◆ **Exercise goal**: In the entries below, how many lines hold the word "centre"? Answer with the number only.

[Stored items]
________________
DFT results

DFT-HSE06 predicts that monoclinic Ge4S2SeTe (Cm, No. 8) (at 0.5 gigapascals) has a theoretical band gap of 0.51 eV.

DFT-r2SCAN predicts that hexagonal TiPdGe (P-62m, No. 189) ((0001) plane strained biaxially by +2.4%) has a lowest zone-center optical phonon frequency (negative if imaginary) of 72.48 1/cm.

DFT-PBEsol gives orthorhombic Ti2V3 (Fmmm, No. 69) a mean atomic volume of 14.3 Å³ per atom.

vdW-DF3-opt1 gives monoclinic Cs2HfCl4Br2 (C2/m, No. 12) a formation energy of -2.18 eV per atom.

DFT-r2SCAN gives 2H-YCuO2 (P63/mmc) (+1.6% biaxial strain in the (10-10) plane) a lowest zone-center optical phonon frequency (negative if imaginary) of 44.33 1/cm, an average κL at 300 K of 22.04 W m-1 K-1, a basal-plane (⊥ c) lattice thermal conductivity at T = 300 K of 18.23 W m-1 K-1, a lattice thermal conductivity κL along c at 300 K of 29.66 W m-1 K-1 and an isotopically pure lattice thermal conductivity κ_pure at 300 K, averaged over x, y and z of 22.43 W m-1 K-1.

TM predicts that tetragonal BeZn2HgTe4 (P-42m, No. 111) has a formation energy of -0.25 eV per atom.

SevenNet-l3i5 (machine-learned potential) gives BaPtZnAl2 (I4mm) (remark: without LO-TO splitting) a top zone-centre optical mode of 260 1/cm.

PET-OMat-S+D3(BJ) (machine-learned potential) predicts that monoclinic Mg6SSe5 (C2/m, No. 12) has an incompressibility of 68 GPa.

HISS predicts that triclinic RbSeO4 (P-1, No. 2) (constrained to the KSeO4 lattice) has a theoretical band gap of 7.25 eV.

DFT-r2SCAN gives hexagonal ScSe (P-6m2, No. 187) a formation energy of -1.73 eV per atom.

DFT-PBEsol gives orthorhombic YHfB4 (Immm, No. 71) an incompressibility of 215 GPa.

DFT-PBEsol gives tetragonal MnCo5Ni2 (I4/mmm, No. 139) (remark: without LO-TO splitting) a top zone-centre optical mode of 309 1/cm.

optB86b-vdW predicts that monoclinic MgPb2SnS4 (P2/m, No. 10) (remark: doubtful: it includes the strain energy of another functional's geometry) has a formation energy of -0.85 eV per atom.

HISS gives tetragonal Sr2CaAu (P4mm, No. 99) a theoretical band gap of 0.00 eV.

DFT-HSE06 predicts that CdZnSi2Sb4 (I-4) has a formation energy of -0.01 eV per atom.

HSE12 gives HfTiAu2 (P4mm) (-0.75% biaxial strain in the (001) plane) a theoretical band gap of 0.00 eV.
________________
◆ **Answer section**: 2